_Exercise_.
Repeat all of the data exactly. Leave nothing out.
------ Data for the task ------
Computed values

r2SCAN run on Cd4OS3 (Pmn21) finished: rms displacement along one axis at 0 K (Cd) = 0.046 Å, rms displacement along one axis at 0 K (O) = 0.059 Å, rms displacement along one axis at 0 K (S) = 0.054 Å
r2SCAN run on AlRuFeV (F4̄3m) finished: rms displacement along one axis at 0 K (V) = 0.038 Å, rms displacement along one axis at 0 K (Fe) = 0.037 Å, rms displacement along one axis at 0 K (Ru) = 0.030 Å, rms displacement along one axis at 0 K (Al) = 0.044 Å
r2SCAN+rVV10 run on CH₃NH₃F (R3m) finished: rms displacement along one axis at 0 K (C) = 0.094 Å, rms displacement along one axis at 0 K (H) = 0.151 Å, rms displacement along one axis at 0 K (N) = 0.076 Å, rms displacement along one axis at 0 K (F) = 0.081 Å
r2SCAN run on Ni₂₀Hf₃B₆ (Fm3̄m) finished: rms displacement along one axis at 0 K (Hf) = 0.029 Å, rms displacement along one axis at 0 K (Ni) = 0.039 Å, rms displacement along one axis at 0 K (B) = 0.059 Å
r2SCAN+rVV10 run on Al₄Sb₃As (P4̄3m) finished: rms displacement along one axis at 0 K (Al) = 0.053 Å, rms displacement along one axis at 0 K (Sb) = 0.039 Å, rms displacement along one axis at 0 K (As) = 0.043 Å
r2SCAN+rVV10 run on Sr3US6 (R-3c) finished: rms displacement along one axis at 0 K (Sr) = 0.046 Å, rms displacement along one axis at 0 K (U) = 0.029 Å, rms displacement along one axis at 0 K (S) = 0.057 Å
r2SCAN run on double perovskite ReInSr₂O₆ finished: rms displacement along one axis at 0 K (Sr) = 0.041 Å, rms displacement along one axis at 0 K (In) = 0.031 Å, rms displacement along one axis at 0 K (Re) = 0.026 Å, rms displacement along one axis at 0 K (O) = 0.060 Å
r2SCAN+U run on Fe₃Ba₂O₈ (P1̄) finished: rms displacement along one axis at 0 K (Ba) = 0.038 Å, rms displacement along one axis at 0 K (Fe) = 0.040 Å, rms displacement along one axis at 0 K (O) = 0.059 Å
r2SCAN run on Pd₂TmSi₂ (I4/mmm) finished: rms displacement along one axis at 0 K (Tm) = 0.034 Å, rms displacement along one axis at 0 K (Pd) = 0.037 Å, rms displacement along one axis at 0 K (Si) = 0.048 Å
r2SCAN+U run on MgCo3MnO8 (C2) finished: rms displacement along one axis at 0 K (Mg) = 0.056 Å, rms displacement along one axis at 0 K (Co) = 0.033 Å, rms displacement along one axis at 0 K (Mn) = 0.035 Å, rms displacement along one axis at 0 K (O) = 0.049 Å
r2SCAN run on holmium hydride oxide (F4̄3m) finished: rms displacement along one axis at 0 K (Ho) = 0.029 Å, rms displacement along one axis at 0 K (O) = 0.054 Å, rms displacement along one axis at 0 K (H) = 0.124 Å
r2SCAN+U run on Ce3(BO3)2Cl3 (P63/m) finished: rms displacement along one axis at 0 K (Ce) = 0.036 Å, rms displacement along one axis at 0 K (B) = 0.053 Å, rms displacement along one axis at 0 K (O) = 0.062 Å, rms displacement along one axis at 0 K (Cl) = 0.058 Å
r2SCAN run on ScGe₃ (Cmcm) finished: rms displacement along one axis at 0 K (Sc) = 0.045 Å, rms displacement along one axis at 0 K (Ge) = 0.043 Å
r2SCAN run on Al₂InN₃ (Cmc2₁) finished: rms displacement along one axis at 0 K (In) = 0.033 Å, rms displacement along one axis at 0 K (Al) = 0.042 Å, rms displacement along one axis at 0 K (N) = 0.049 Å
r2SCAN run on LiYSiO4 (P21/c) finished: rms displacement along one axis at 0 K (Li) = 0.083 Å, rms displacement along one axis at 0 K (Y) = 0.035 Å, rms displacement along one axis at 0 K (Si) = 0.041 Å, rms displacement along one axis at 0 K (O) = 0.055 Å
r2SCAN run on B2 AgLi finished: rms displacement along one axis at 0 K (Li) = 0.091 Å, rms displacement along one axis at 0 K (Ag) = 0.051 Å
r2SCAN+U run on monoclinic TiO (C2/m) finished: rms displacement along one axis at 0 K (Ti) = 0.039 Å, rms displacement along one axis at 0 K (O) = 0.052 Å
r2SCAN run on AgIn5O8 (F-43m) finished: rms displacement along one axis at 0 K (Ag) = 0.047 Å, rms displacement along one axis at 0 K (In) = 0.035 Å, rms displacement along one axis at 0 K (O) = 0.055 Å
r2SCAN run on TaPrNaKO₅ (P4/nmm) finished: rms displacement along one axis at 0 K (K) = 0.069 Å, rms displacement along one axis at 0 K (Na) = 0.059 Å, rms displacement along one axis at 0 K (Pr) = 0.033 Å, rms displacement along one axis at 0 K (Ta) = 0.029 Å, rms displacement along one axis at 0 K (O) = 0.059 Å
r2SCAN+U run on CuMnO3 (P-1) finished: rms displacement along one axis at 0 K (Cu) = 0.040 Å, rms displacement along one axis at 0 K (Mn) = 0.034 Å, rms displacement along one axis at 0 K (O) = 0.052 Å
r2SCAN run on MgCu₂O₄ (I4₁/amd) finished: rms displacement along one axis at 0 K (Cu) = 0.039 Å, rms displacement along one axis at 0 K (Mg) = 0.053 Å, rms displacement along one axis at 0 K (O) = 0.057 Å
r2SCAN run on CrNdOSe₂ (C2/m) finished: rms displacement along one axis at 0 K (Nd) = 0.033 Å, rms displacement along one axis at 0 K (Cr) = 0.040 Å, rms displacement along one axis at 0 K (O) = 0.054 Å, rms displacement along one axis at 0 K (Se) = 0.039 Å
r2SCAN run on stannite-type copper zinc tin selenide finished: rms displacement along one axis at 0 K (Cu) = 0.054 Å, rms displacement along one axis at 0 K (Zn) = 0.049 Å, rms displacement along one axis at 0 K (Sn) = 0.039 Å, rms displacement along one axis at 0 K (Se) = 0.043 Å
r2SCAN run on Bi₂SmO₄I (P4/mmm) finished: rms displacement along one axis at 0 K (Sm) = 0.032 Å, rms displacement along one axis at 0 K (Bi) = 0.030 Å, rms displacement along one axis at 0 K (O) = 0.057 Å, rms displacement along one axis at 0 K (I) = 0.045 Å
------
_Written solution_.
Computed values

r2SCAN run on Cd4OS3 (Pmn21) finished: rms displacement along one axis at 0 K (Cd) = 0.046 Å, rms displacement along one axis at 0 K (O) = 0.059 Å, rms displacement along one axis at 0 K (S) = 0.054 Å
r2SCAN run on AlRuFeV (F4̄3m) finished: rms displacement along one axis at 0 K (V) = 0.038 Å, rms displacement along one axis at 0 K (Fe) = 0.037 Å, rms displacement along one axis at 0 K (Ru) = 0.030 Å, rms displacement along one axis at 0 K (Al) = 0.044 Å
r2SCAN+rVV10 run on CH₃NH₃F (R3m) finished: rms displacement along one axis at 0 K (C) = 0.094 Å, rms displacement along one axis at 0 K (H) = 0.151 Å, rms displacement along one axis at 0 K (N) = 0.076 Å, rms displacement along one axis at 0 K (F) = 0.081 Å
r2SCAN run on Ni₂₀Hf₃B₆ (Fm3̄m) finished: rms displacement along one axis at 0 K (Hf) = 0.029 Å, rms displacement along one axis at 0 K (Ni) = 0.039 Å, rms displacement along one axis at 0 K (B) = 0.059 Å
r2SCAN+rVV10 run on Al₄Sb₃As (P4̄3m) finished: rms displacement along one axis at 0 K (Al) = 0.053 Å, rms displacement along one axis at 0 K (Sb) = 0.039 Å, rms displacement along one axis at 0 K (As) = 0.043 Å
r2SCAN+rVV10 run on Sr3US6 (R-3c) finished: rms displacement along one axis at 0 K (Sr) = 0.046 Å, rms displacement along one axis at 0 K (U) = 0.029 Å, rms displacement along one axis at 0 K (S) = 0.057 Å
r2SCAN run on double perovskite ReInSr₂O₆ finished: rms displacement along one axis at 0 K (Sr) = 0.041 Å, rms displacement along one axis at 0 K (In) = 0.031 Å, rms displacement along one axis at 0 K (Re) = 0.026 Å, rms displacement along one axis at 0 K (O) = 0.060 Å
r2SCAN+U run on Fe₃Ba₂O₈ (P1̄) finished: rms displacement along one axis at 0 K (Ba) = 0.038 Å, rms displacement along one axis at 0 K (Fe) = 0.040 Å, rms displacement along one axis at 0 K (O) = 0.059 Å
r2SCAN run on Pd₂TmSi₂ (I4/mmm) finished: rms displacement along one axis at 0 K (Tm) = 0.034 Å, rms displacement along one axis at 0 K (Pd) = 0.037 Å, rms displacement along one axis at 0 K (Si) = 0.048 Å
r2SCAN+U run on MgCo3MnO8 (C2) finished: rms displacement along one axis at 0 K (Mg) = 0.056 Å, rms displacement along one axis at 0 K (Co) = 0.033 Å, rms displacement along one axis at 0 K (Mn) = 0.035 Å, rms displacement along one axis at 0 K (O) = 0.049 Å
r2SCAN run on holmium hydride oxide (F4̄3m) finished: rms displacement along one axis at 0 K (Ho) = 0.029 Å, rms displacement along one axis at 0 K (O) = 0.054 Å, rms displacement along one axis at 0 K (H) = 0.124 Å
r2SCAN+U run on Ce3(BO3)2Cl3 (P63/m) finished: rms displacement along one axis at 0 K (Ce) = 0.036 Å, rms displacement along one axis at 0 K (B) = 0.053 Å, rms displacement along one axis at 0 K (O) = 0.062 Å, rms displacement along one axis at 0 K (Cl) = 0.058 Å
r2SCAN run on ScGe₃ (Cmcm) finished: rms displacement along one axis at 0 K (Sc) = 0.045 Å, rms displacement along one axis at 0 K (Ge) = 0.043 Å
r2SCAN run on Al₂InN₃ (Cmc2₁) finished: rms displacement along one axis at 0 K (In) = 0.033 Å, rms displacement along one axis at 0 K (Al) = 0.042 Å, rms displacement along one axis at 0 K (N) = 0.049 Å
r2SCAN run on LiYSiO4 (P21/c) finished: rms displacement along one axis at 0 K (Li) = 0.083 Å, rms displacement along one axis at 0 K (Y) = 0.035 Å, rms displacement along one axis at 0 K (Si) = 0.041 Å, rms displacement along one axis at 0 K (O) = 0.055 Å
r2SCAN run on B2 AgLi finished: rms displacement along one axis at 0 K (Li) = 0.091 Å, rms displacement along one axis at 0 K (Ag) = 0.051 Å
r2SCAN+U run on monoclinic TiO (C2/m) finished: rms displacement along one axis at 0 K (Ti) = 0.039 Å, rms displacement along one axis at 0 K (O) = 0.052 Å
r2SCAN run on AgIn5O8 (F-43m) finished: rms displacement along one axis at 0 K (Ag) = 0.047 Å, rms displacement along one axis at 0 K (In) = 0.035 Å, rms displacement along one axis at 0 K (O) = 0.055 Å
r2SCAN run on TaPrNaKO₅ (P4/nmm) finished: rms displacement along one axis at 0 K (K) = 0.069 Å, rms displacement along one axis at 0 K (Na) = 0.059 Å, rms displacement along one axis at 0 K (Pr) = 0.033 Å, rms displacement along one axis at 0 K (Ta) = 0.029 Å, rms displacement along one axis at 0 K (O) = 0.059 Å
r2SCAN+U run on CuMnO3 (P-1) finished: rms displacement along one axis at 0 K (Cu) = 0.040 Å, rms displacement along one axis at 0 K (Mn) = 0.034 Å, rms displacement along one axis at 0 K (O) = 0.052 Å
r2SCAN run on MgCu₂O₄ (I4₁/amd) finished: rms displacement along one axis at 0 K (Cu) = 0.039 Å, rms displacement along one axis at 0 K (Mg) = 0.053 Å, rms displacement along one axis at 0 K (O) = 0.057 Å
r2SCAN run on CrNdOSe₂ (C2/m) finished: rms displacement along one axis at 0 K (Nd) = 0.033 Å, rms displacement along one axis at 0 K (Cr) = 0.040 Å, rms displacement along one axis at 0 K (O) = 0.054 Å, rms displacement along one axis at 0 K (Se) = 0.039 Å
r2SCAN run on stannite-type copper zinc tin selenide finished: rms displacement along one axis at 0 K (Cu) = 0.054 Å, rms displacement along one axis at 0 K (Zn) = 0.049 Å, rms displacement along one axis at 0 K (Sn) = 0.039 Å, rms displacement along one axis at 0 K (Se) = 0.043 Å
r2SCAN run on Bi₂SmO₄I (P4/mmm) finished: rms displacement along one axis at 0 K (Sm) = 0.032 Å, rms displacement along one axis at 0 K (Bi) = 0.030 Å, rms displacement along one axis at 0 K (O) = 0.057 Å, rms displacement along one axis at 0 K (I) = 0.045 Å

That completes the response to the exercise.